# The task
Output, word for word, every line from the start of the listing down to and including the line that contains "Calculations on VB2"; include nothing else.

○ ○ ○ ○ ○ ○ ○

Predictions of a model fitted to DFT (not calculations):

Calculations on NbAu2 on 4H-SiC(0001) with ML-r2SCAN with HSE06 band edges (remark: this method failed a lab check) yield an electron barrier height of 1.5 eV.

Calculations on PdCu3 on H-terminated diamond(001) with ML-r2SCAN with HSE06 band edges (remark: this method failed a lab check) yield an electron barrier height of 4.9 eV.

Calculations on VB2 on Si(110), with Ge segregated at the interface with ML-r2SCAN with HSE06 band edges (remark: this method failed a lab check) yield an electron barrier height of 0.5 eV.

With ML-r2SCAN with HSE06 band edges, we obtain for Pt3Sn on BP(110) (remark: this method failed a lab check) an electron barrier height of 1.2 eV.

Calculations on PdSn on 4H-SiC(000-1) with ML-r2SCAN with HSE06 band edges (remark: this method failed a lab check) yield an electron barrier height of 1.4 eV.

With ML-r2SCAN with HSE06 band edges, we obtain for ScCu on Si(111), with Au segregated at the interface (remark: this method failed a lab check) an electron barrier height of 0.2 eV.

Calculations on Zr2Pd on N-terminated diamond(001) with ML-r2SCAN with HSE06 band edges (remark: this method failed a lab check) yield an electron barrier height of 3.5 eV.

With ML-r2SCAN with HSE06 band edges, we obtain for Zr3Si2 on CdZnTe2(001) (remark: this method failed a lab check) an electron barrier height of 0.8 eV.

Calculations on ScRh3 on AlGaN2(000-1) with ML-r2SCAN with HSE06 band edges (remark: this method failed a lab check) yield an electron barrier height of 1.0 eV.

Calculations on MgCu2 on 6H-SiC(0001) with ML-r2SCAN with HSE06 band edges (remark: this method failed a lab check) yield an electron barrier height of 1.3 eV.

With ML-r2SCAN with HSE06 band edges, we obtain for Cu2As on In2AsP(001) (remark: this method failed a lab check) an electron barrier height of 0.0 eV.

Calculations on ZrSi on AlGaN2(0001) with ML-r2SCAN with HSE06 band edges (remark: this method failed a lab check) yield an electron barrier height of 1.4 eV.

crystal, functional, remark, predicted Eg (without band tails) [eV]
amorphous Si5Sb5Te90 (at.%), ML-DFT-HSE06, a learned potential made the glass, 1.16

ML estimates (not simulated directly).

B2 RbF by ML-r2SCAN with spin–orbit coupling => band gap Eg including spin-orbit coupling (r2SCAN) 7.1 eV
LiIn2GaS5 [P4/mbm] by ML-r2SCAN with spin–orbit coupling => band gap Eg including spin-orbit coupling (r2SCAN) 1.7 eV
Na2LiYBr6 [Fm-3m] by ML-r2SCAN with spin–orbit coupling => band gap Eg including spin-orbit coupling (r2SCAN) 4.5 eV
Ba5Sr10Te12S3 [I4/mmm] by ML-r2SCAN with spin–orbit coupling => band gap Eg including spin-orbit coupling (r2SCAN) 1.5 eV
C18H48Ga4Pt [R3] by ML-r2SCAN with spin–orbit coupling => band gap Eg including spin-orbit coupling (r2SCAN) 3.8 eV
Ge14H18O4 [P21] by ML-r2SCAN with spin–orbit coupling => band gap Eg including spin-orbit coupling (r2SCAN) 2.3 eV
Ba2CaSbN [P21/m] by ML-r2SCAN with spin–orbit coupling => band gap Eg including spin-orbit coupling (r2SCAN) 0.8 eV
Rb2CaI2Cl2 [I4/mmm] by ML-r2SCAN with spin–orbit coupling => band gap Eg including spin-orbit coupling (r2SCAN) 4.6 eV
K2H2S [P-1] by ML-r2SCAN with spin–orbit coupling => band gap Eg including spin-orbit coupling (r2SCAN) 4.0 eV
K2Si2Se5 [Pna21] by ML-r2SCAN with spin–orbit coupling => band gap Eg including spin-orbit coupling (r2SCAN) 2.8 eV
C11H10AuCl4Li [P-1] by ML-r2SCAN with spin–orbit coupling => band gap Eg including spin-orbit coupling (r2SCAN) 1.6 eV
NaCa2IO6 [Fm-3m] by ML-r2SCAN with spin–orbit coupling => band gap Eg including spin-orbit coupling (r2SCAN) 3.4 eV
BaLaCaNbO6 [P1] by ML-r2SCAN with spin–orbit coupling => band gap Eg including spin-orbit coupling (r2SCAN) 3.9 eV
C16F24Cl4N2Pd [C2] by ML-r2SCAN with spin–orbit coupling => band gap Eg including spin-orbit coupling (r2SCAN) 2.6 eV
CsSrP [P4/nmm] by ML-r2SCAN with spin–orbit coupling => band gap Eg including spin-orbit coupling (r2SCAN) 1.8 eV
BaAu2O4 [I41/amd] by ML-r2SCAN with spin–orbit coupling => band gap Eg including spin-orbit coupling (r2SCAN) 1.7 eV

Q: What does ML-r2SCAN give for Sc2SiTe (0001) (P6_3/mmc)?
A: The γ_surf is 1.02 J m-2.

Task: estimate the ML-r2SCAN result for Mg2CrC3 (212) (P-1).
Answer: γ_surf 1.19 J m-2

Formula, Symmetry, Functional, Result
Ca₃CoTeC₂, "Pm3̄m, cubic", ML-r2SCAN, predicted VBM–CBM gap 0.0 eV
(001) ordered In₀.₅Ga₀.₅As surface, "I4̄2d, tetragonal", ML-r2SCAN, surface energy 0.8 J/m^2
## Ir(001) deposited on Sr2TiO4(001)
ML-r²SCAN+rVV10 results
remark: this method failed a lab check
work of separation (WoS): 1.46 J m⁻²

## Ir(111) deposited on B-terminated W2B(001)
ML-r²SCAN+rVV10 results
remark: this method failed a lab check
work of separation (WoS): 4.94 J m⁻²

## K(110) deposited on TaB(111)
ML-r²SCAN+rVV10 results
remark: this method failed a lab check
work of separation (WoS): 1.08 J m⁻²

## CuZn(110) deposited on N-terminated Ta2N(0001)
ML-r²SCAN+rVV10 results
remark: this method failed a lab check
work of separation (WoS): 1.69 J m⁻²

## CoAl(110) deposited on Si-terminated W5Si3(110)
ML-r²SCAN+rVV10 results
remark: this method failed a lab check
work of separation (WoS): 3.46 J m⁻²

## In(101) on MgGa2O4(001) (spinel structure)
ML-r²SCAN+rVV10 results
remark: this method failed a lab check
work of separation (WoS): 0.51 J m⁻²

## CoAl(110) on GeO2(0001) (quartz structure)
ML-r²SCAN+rVV10 results
remark: this method failed a lab check
work of separation (WoS): 0.43 J m⁻²

## Sb(0001) deposited on ReB2(11−20)
ML-r²SCAN+rVV10 results
remark: this method failed a lab check
work of separation (WoS): 1.78 J m⁻²

## Hf(0001) deposited on TiSi-terminated Ti5Si3(0001)
ML-r²SCAN+rVV10 results
remark: this method failed a lab check
work of separation (WoS): 3.86 J m⁻²

## Tl(0001) on Pt2Si(100) (ThH2 structure)
ML-r²SCAN+rVV10 results
remark: this method failed a lab check
work of separation (WoS): 1.78 J m⁻²

## Pt3Sn(111) deposited on MoB2(10−14)
ML-r²SCAN+rVV10 results
remark: this method failed a lab check
work of separation (WoS): 3.27 J m⁻²

## CuAu(101) on GaN(11−20) (wurtzite structure)
ML-r²SCAN+rVV10 results
remark: this method failed a lab check
work of separation (WoS): 1.59 J m⁻²

## Os(0001) deposited on TaSi2(0001)
ML-r²SCAN+rVV10 results
remark: this method failed a lab check
work of separation (WoS): 5.53 J m⁻²

## Pt3Sn(111) on LiCl(001) (rock salt structure)
ML-r²SCAN+rVV10 results
remark: this method failed a lab check
work of separation (WoS): 0.41 J m⁻²

## K(110) on YSi(111) (CrB structure)
ML-r²SCAN+rVV10 results
remark: this method failed a lab check
work of separation (WoS): 0.67 J m⁻²

## TiN(001) deposited on CaZrO3(001)
ML-r²SCAN+rVV10 results
remark: this method failed a lab check
work of separation (WoS): 1.39 J m⁻²

## Ni(001) deposited on RuB2(110)
ML-r²SCAN+rVV10 results
remark: this method failed a lab check
work of separation (WoS): 4.60 J m⁻²

## Al3Sc(111) deposited on Ti-terminated TiB2(0001)
ML-r²SCAN+rVV10 results
remark: this method failed a lab check
work of separation (WoS): 3.89 J m⁻²

## Ta(110) deposited on Bi2O3(010)
ML-r²SCAN+rVV10 results
remark: this method failed a lab check
work of separation (WoS): 3.09 J m⁻²

## Ag(111) deposited on ReB2(10−10)
ML-r²SCAN+rVV10 results
remark: this method failed a lab check
work of separation (WoS): 2.74 J m⁻²

## Tl(0001) deposited on Al2SiO5(001)
ML-r²SCAN+rVV10 results
remark: this method failed a lab check
work of separation (WoS): 0.55 J m⁻²

## Re(0001) deposited on Ti-terminated Ti5Si3(10−11)
ML-r²SCAN+rVV10 results
remark: this method failed a lab check
work of separation (WoS): 4.38 J m⁻²

## Cd(0001) deposited on TiO2-terminated BaTiO3(001)
ML-r²SCAN+rVV10 results
remark: this method failed a lab check
work of separation (WoS): 0.73 J m⁻²

## Sr(001) on Pt-ended PtCoO2(0001) (delafossite structure)
ML-r²SCAN+rVV10 results
remark: this method failed a lab check
work of separation (WoS): 3.58 J m⁻²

| formula | symmetry | system | functional | remark | result |
|---|---|---|---|---|---|
| hexagonal Zr6GaSb2 | P-62m | - | ML-r2SCAN | - | formation energy -0.72 eV per atom |
| rhombohedral ZnBi2 | R-3c | - | ML-r2SCAN+rVV10 | - | formation energy 0.14 eV per atom |
| monoclinic HfZrO4(001) [ferroelectric hafnia (100)]/bixbyite Ho2O3(100) | - | - | ML-r2SCAN+rVV10 with HSE06 band edges | 4f levels left out | valence offset (film less substrate) -0.79 eV |
| cubic Sc3Al5O12 | Ia-3d | - | ML-r2SCAN | without LO-TO splitting | highest zone-center phonon 901 cm⁻¹ |
| orthorhombic Al2SiO5 | Pnma | Nb-for-Si substitution | ML-r2SCAN with HSE06 band edges | further charges may be stable | transition level above valence band (0/-1) 5.93 eV |
| trigonal SnS2(0001) on an orthorhombic TiP2S6(100) substrate | - | - | ML-r2SCAN+rVV10 | this method failed a lab check | work of separation 0.15 J/m² |
| Ba14NdRh2N6 | I-42m | (001) surface | an ML model of the study of adsorption in HSE06 (starting from r2SCAN's structures) | - | adsorption energy of H by HSE06 -0.85 eV |
| HfPd on amorphous ZrO2 with 7 O/nm² between them | - | - | ML-r2SCAN | a learned potential made the glass; this method failed a lab check | effective work function 3.75 eV |
| tetragonal ordered CuIn0.5Al0.5Se2 | I-4 | N-for-Se substitution, in the growth that favours it most | ML-r2SCAN with HSE06 band edges | further charges may be stable | formation energy with Fermi level in mid gap 2.48 eV |
| monoclinic K3NpSn2S6 | C2/m | (10-1) surface | ML-r2SCAN+rVV10 | - | work function 4.21 eV |
| orthorhombic Y6AuTe2 | Pnma | - | ML-r2SCAN | - | phonon-limited resistivity at 300 K 154 μΩ cm |
| cubic Co2IrGa | F-43m | - | ML-r2SCAN | - | plasma frequency 5.77 eV |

* Dy(10-11) [P63/mmc]/K2PdCl4(001) [P4/mmm] interface: ML-r²SCAN+rVV10 with HSE06 band edges (remark: this method failed a lab check; 4f levels left out) electron Schottky barrier 0.34 eV
* MgPd(110) [Pm-3m]/GaF3(10-14) [R-3c] interface: ML-r²SCAN+rVV10 with HSE06 band edges (remark: this method failed a lab check) electron Schottky barrier 1.22 eV
* TiAl3(001) [I4/mmm]/LaAsTe(100) [Pnma] interface: ML-r²SCAN+rVV10 with HSE06 band edges (remark: this method failed a lab check) electron Schottky barrier 0.09 eV
* Pbcn W2C(010) on P63/mmc WSe2(0001): ML-r²SCAN+rVV10 with HSE06 band edges (remark: this method failed a lab check) electron Schottky barrier 0.53 eV
* NiSi2(111) [Fm-3m]/AlInP2(100) [P-4m2] [zincblende (110)] interface: ML-r²SCAN+rVV10 with HSE06 band edges (remark: this method failed a lab check) electron Schottky barrier 1.01 eV
* TaS2(0001) [P63/mmc]/SrO(100) [Fm-3m] interface, coincidence cell 2: ML-r²SCAN+rVV10 with HSE06 band edges (remark: this method failed a lab check) electron Schottky barrier 3.93 eV
* IrO2(100) [P42/mnm]/CsAuCl3(001) [I4/mmm] interface: ML-r²SCAN+rVV10 with HSE06 band edges (remark: this method failed a lab check) electron Schottky barrier 0.26 eV
* Pm-3m SrHg(111) on R3m InSe(0001): ML-r²SCAN+rVV10 with HSE06 band edges (remark: this method failed a lab check) electron Schottky barrier 0.21 eV
* Fm-3m TaN(100) on F-43m InSb(110): ML-r²SCAN+rVV10 with HSE06 band edges (remark: this method failed a lab check) electron Schottky barrier -0.01 eV
* WSi2(001) [I4/mmm]/ZnTe(110) [F-43m] interface: ML-r²SCAN+rVV10 with HSE06 band edges (remark: this method failed a lab check) electron Schottky barrier 1.12 eV
* As(0001) [R-3m]/YNbO4(22-1) [C2/c] interface: ML-r²SCAN+rVV10 with HSE06 band edges (remark: this method failed a lab check) electron Schottky barrier 1.39 eV
* Fm-3m Pt(100) on P4/nmm LaOBr(001), fit 2: ML-r²SCAN+rVV10 with HSE06 band edges (remark: this method failed a lab check) electron Schottky barrier 2.01 eV
* Rh(100) [Fm-3m]/ZnS(100) [F-43m] interface, coincidence cell 2: ML-r²SCAN+rVV10 with HSE06 band edges (remark: this method failed a lab check) electron Schottky barrier 2.01 eV
* NiGe(101) [Pnma]/Ga2AsP(100) [P-4m2] [zincblende (110)] interface: ML-r²SCAN+rVV10 with HSE06 band edges (remark: this method failed a lab check) electron Schottky barrier 1.11 eV
* P-3m1 Sb2Te(0001) on R-3m NaInSe2(10-14): ML-r²SCAN+rVV10 with HSE06 band edges (remark: this method failed a lab check) electron Schottky barrier 0.60 eV
* P6/mmm YB2(10-10) on P21/c HfO2(10-1): ML-r²SCAN+rVV10 with HSE06 band edges (remark: this method failed a lab check) electron Schottky barrier 1.54 eV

Surrogate-model predictions for materials that may not exist.

Q: What does ML-HSE06 + spin-orbit coupling give for the interface of In₀.₅Al₀.₃₇₅Ga₀.₁₂₅As with GaP grown on In₀.₃₇₅Al₀.₆₂₅As(001) (remark: this method failed a lab check)?
A: The barrier height for electrons going from In₀.₅Al₀.₃₇₅Ga₀.₁₂₅As to GaP is -0.01 eV.

Q: What does ML-HSE06 + spin-orbit coupling give for the interface of Zn₀.₁₈₇₅Cd₀.₀₆₂₅Mg₀.₇₅Te with HgₓCd₁₋ₓTe (x = 0.0625) grown on InSb(110) (remark: this method failed a lab check)?
A: The barrier height for electrons going from Zn₀.₁₈₇₅Cd₀.₀₆₂₅Mg₀.₇₅Te to Hg₀.₀₆₂₅Cd₀.₉₃₇₅Te is -0.75 eV.

Q: What does ML-HSE06 + spin-orbit coupling give for GaSb/AlAs0.25Sb0.75 on Al0.125Ga0.875Sb(110) (remark: this method failed a lab check)?
A: The barrier height for electrons going from GaSb to AlAs₀.₂₅Sb₀.₇₅ is 0.36 eV.

Q: What does ML-HSE06 + spin-orbit coupling give for the interface of CdO with GaN grown on GaN(101̄0) (remark: this method failed a lab check)?
A: The barrier height for electrons going from CdO to GaN is 1.38 eV.

Task: estimate the ML-HSE06 + spin-orbit coupling result for the interface of MgS with CdₓMg₁₋ₓS (x = 0.125) grown on ZnS₀.₅Te₀.₅(001) (remark: this method failed a lab check).
Answer: barrier height for electrons going from MgS to Cd₀.₁₂₅Mg₀.₈₇₅S -0.30 eV

Q: What does ML-HSE06 + spin-orbit coupling give for Si0.84375Ge0.15625/Si0.28125Ge0.65625Sn0.0625 on Si0.72Ge0.28(001) (remark: this method failed a lab check)?
A: The barrier height for electrons going from Si₀.₈₄₃₇₅Ge₀.₁₅₆₂₅ to Si₀.₂₈₁₂₅Ge₀.₆₅₆₂₅Sn₀.₀₆₂₅ is 0.27 eV.

Q: What does ML-HSE06 + spin-orbit coupling give for the interface of Si₁₋ₓGeₓ (x = 0.75) with Ga grown on Si₀.₇₅Ge₀.₂₅(001) (remark: this method failed a lab check)?
A: The barrier height for electrons going from Si₀.₂₅Ge₀.₇₅ to Ga is 0.07 eV.

Task: estimate the ML-HSE06 + spin-orbit coupling result for the interface of ZnTe with InₓGa₁₋ₓAs (x = 0.9375) grown on Hg₀.₁₈₇₅Cd₀.₈₁₂₅Se(110) (remark: this method failed a lab check).
Answer: barrier height for electrons going from ZnTe to In₀.₉₃₇₅Ga₀.₀₆₂₅As -1.58 eV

Formula & Symmetry & Case & Functional & Remark & Result \\
\hline
a-AlO$_{0.33}$N$_{0.78}$–GaN interface & - & - & ML-r2SCAN with hybrid band edges & a learned potential made the glass; this method failed a lab check & electron injection barrier 1.4 eV \\
Al1 B14 Li1(0 1 0) surface & Imma, No. 74 & from the bulk band edges & ML-hybrid DFT (HSE06) & - & ionization potential 5.2 eV \\
Zr4V3NiH2C3 & P3m1 & - & ML-DFT (r2SCAN) & - & average linear thermal expansion coefficient at room temperature 7 ×10⁻⁶ K⁻¹ \\
NiAl(110)–BeAl$_2$O$_4$(100) (olivine type) interface & - & - & ML-r2SCAN+rVV10 with HSE06 band edges & - & electron Schottky barrier 4.8 eV \\
Rh4 Sc5 Si6 & Immm, No. 71 & - & ML-DFT (r2SCAN) & without LO-TO splitting & highest phonon wavenumber at q = 0 (without LO–TO splitting) 426 cm⁻¹ \\
Al1 Rh1 Ti2 & I4/mmm, No. 139 & - & ML-DFT (r2SCAN) & - & predicted bandgap 0.0 eV \\
Co(10$\bar{1}$0)/1L-h-BN junction & - & - & ML-r2SCAN+rVV10 & - & rigid work of separation 0.5 J/m2 \\
Pt5 Ta3(10$\bar{1}$1) surface & P$\bar{3}$m1, No. 164 & - & ML-DFT (r2SCAN) & - & surface energy per unit area 2.2 J/m2 \\
Fe2 O10 Te3 & P2$_1$, No. 4 & - & ML-HSE06, on the structure from r2SCANh & - & HSE06 electronic dielectric constant 4.5 \\
Mn7 O56 Si1 V16 & R$\bar{3}$, No. 148 & - & ML-DFT (r2SCAN) & - & formation enthalpy -2.4 eV atom⁻¹ \\
SiO$_2$/HfO$_2$ (amorphous, oxide dipole layer with Dy/Nd = 75/25) & - & - & ML-DFT (r2SCAN) & a learned potential made the glass; this method failed a lab check; the HfO2 is largely crystalline & gate threshold voltage shift -0.44 V \\
Al(N3)3 & R-3 & - & ML-DFT (r2SCAN) & - & predicted bandgap 4.0 eV \\
Bi4 Hg1 Se7 & C2/m, No. 12 & - & ML-hybrid DFT (HSE06) & - & ion-clamped dielectric constant 14 \\
La4Fe2Co2Sn2CN & P4mm & - & ML-DFT (r2SCAN) & - & bulk elastic modulus 81 GPa \\
CaTiO$_3$(001) (Pnma) covered by GaAs(110) (F$\bar{4}$3m) & - & - & ML-r2SCAN+rVV10 with HSE06 band edges & - & E$_v$(film) - E$_v$(substrate) 3.7 eV \\
amorphous Y$_{0.48}$Si$_{0.43}$B$_{0.09}$O$_{0.653}$N$_{0.708}$ & - & - & ML-r2SCAN+rVV10 & a learned potential made the glass & modulus of elasticity in tension 123 GPa \\
MnAs contact on AlGaN$_2$(000$\bar{1}$) & - & - & ML-r2SCAN with HSE06 band edges & this method failed a lab check & electron Schottky barrier 2.0 eV \\
junction between Cd$_x$Mg$_{1-x}$S (x = 0.0625) and Hg$_x$Mg$_{1-x}$S (x = 0.125), coherently strained to (001)-oriented GaAs & - & - & ML-HSE06 with spin–orbit coupling & this method failed a lab check & E$_v$(first layer) - E$_v$(second layer) -0.3 eV \\
Hg2CGa2 & P-3m1 & (0001) surface & ML-r2SCAN+D4 & - & surface energy per unit area 0.4 J/m2 \\
Mo$_5$Si$_3$ contact on AlN(0001) & - & - & ML-r2SCAN with HSE06 band edges & this method failed a lab check & electron Schottky barrier 2.4 eV \\
Sn2GeSe3 & P3m1 & - & ML-r2SCAN+rVV10 & - & bulk elastic modulus 43 GPa \\
As2 C2 Hf1 Nb3(01$\bar{1}$3) surface & P3m1, No. 156 & - & ML-RPBE & - & E$_{ad}$ of C using RPBE 2.2 eV \\
double perovskite La$_2$MgTiO$_6$ & - & La monovacancy & ML-hybrid DFT (HSE06) & further charges may be stable & (0/−) defect level above the top of the valence band 1.1 eV \\
junction between GaAs and GaAs$_{1-x}$Sb$_x$ (x = 0.375), coherently strained to (001)-oriented In$_{0.125}$Al$_{0.875}$As & - & - & ML-HSE06 with spin–orbit coupling & this method failed a lab check & E$_v$(first layer) - E$_v$(second layer) -0.4 eV \\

According to ML-r²SCAN+rVV10, BL CdBr2 (SG #166) (remark: this method failed a lab check) has a work of separation of 0.185 J/m².
According to ML-r²SCAN+rVV10, bilayer PbBr2 (remark: this method failed a lab check) has a work of separation of 0.200 J/m².
According to ML-r²SCAN+rVV10, bilayer BiOI (remark: this method failed a lab check) has a work of separation of 0.270 J/m².
At the ML-r²SCAN+rVV10 level, bilayer MgVAsBr (remark: this method failed a lab check) shows a work of separation of 0.279 J/m².
At the ML-r²SCAN+rVV10 level, bilayer TaS3 (remark: this method failed a lab check) shows a work of separation of 0.345 J/m².
At the ML-r²SCAN+rVV10 level, bilayer VRuS4 (remark: this method failed a lab check) shows a work of separation of 0.378 J/m².
According to ML-r²SCAN+rVV10, bilayer VS2Br2 (remark: this method failed a lab check) has a work of separation of 0.220 J/m².
According to ML-r²SCAN+rVV10, bilayer CdIn2S4 (remark: this method failed a lab check) has a work of separation of 0.435 J/m².
According to ML-r²SCAN+rVV10, bilayer LiSnPO3F(OH) (remark: this method failed a lab check) has a work of separation of 0.539 J/m².
At the ML-r²SCAN+rVV10 level, bilayer LiCoI4O12 (remark: this method failed a lab check) shows a work of separation of 0.648 J/m².
At the ML-r²SCAN+rVV10 level, bilayer CrTe (remark: this method failed a lab check) shows a work of separation of 0.410 J/m².
At the ML-r²SCAN+rVV10 level, bilayer GeTeCl (remark: this method failed a lab check) shows a work of separation of 0.223 J/m².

{"formula": "CdSiAs2", "sg": "I-42d", "case": "As on Si's site", "xc": "ML-DD-RSH-CAM", "remark": "further charges may be stable", "transition level above valence band (+1/0) [eV]": 1.12}
{"formula": "amorphous Si93Nb7 oxynitride with 72% N", "xc": "ML-r²SCAN+rVV10", "remark": "a learned potential made the glass", "density [g/cm³]": 3.14}
{"formula": "orthorhombic LaPtIr intermetallic", "sg": "Pnma, #62", "case": "(101) face", "xc": "ML-RPBE", "adsorption energy of N by RPBE [eV]": -0.21}
{"formula": "orthorhombic barium copper oxide Ba3Cu2O5", "sg": "P2221, #17", "xc": "ML-HSE06 hybrid DFT", "electronic permittivity": 4.50}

○ ○ ○ ○ ○ ○ ○

# Exercise response
Predictions of a model fitted to DFT (not calculations):

Calculations on NbAu2 on 4H-SiC(0001) with ML-r2SCAN with HSE06 band edges (remark: this method failed a lab check) yield an electron barrier height of 1.5 eV.

Calculations on PdCu3 on H-terminated diamond(001) with ML-r2SCAN with HSE06 band edges (remark: this method failed a lab check) yield an electron barrier height of 4.9 eV.

Calculations on VB2 on Si(110), with Ge segregated at the interface with ML-r2SCAN with HSE06 band edges (remark: this method failed a lab check) yield an electron barrier height of 0.5 eV.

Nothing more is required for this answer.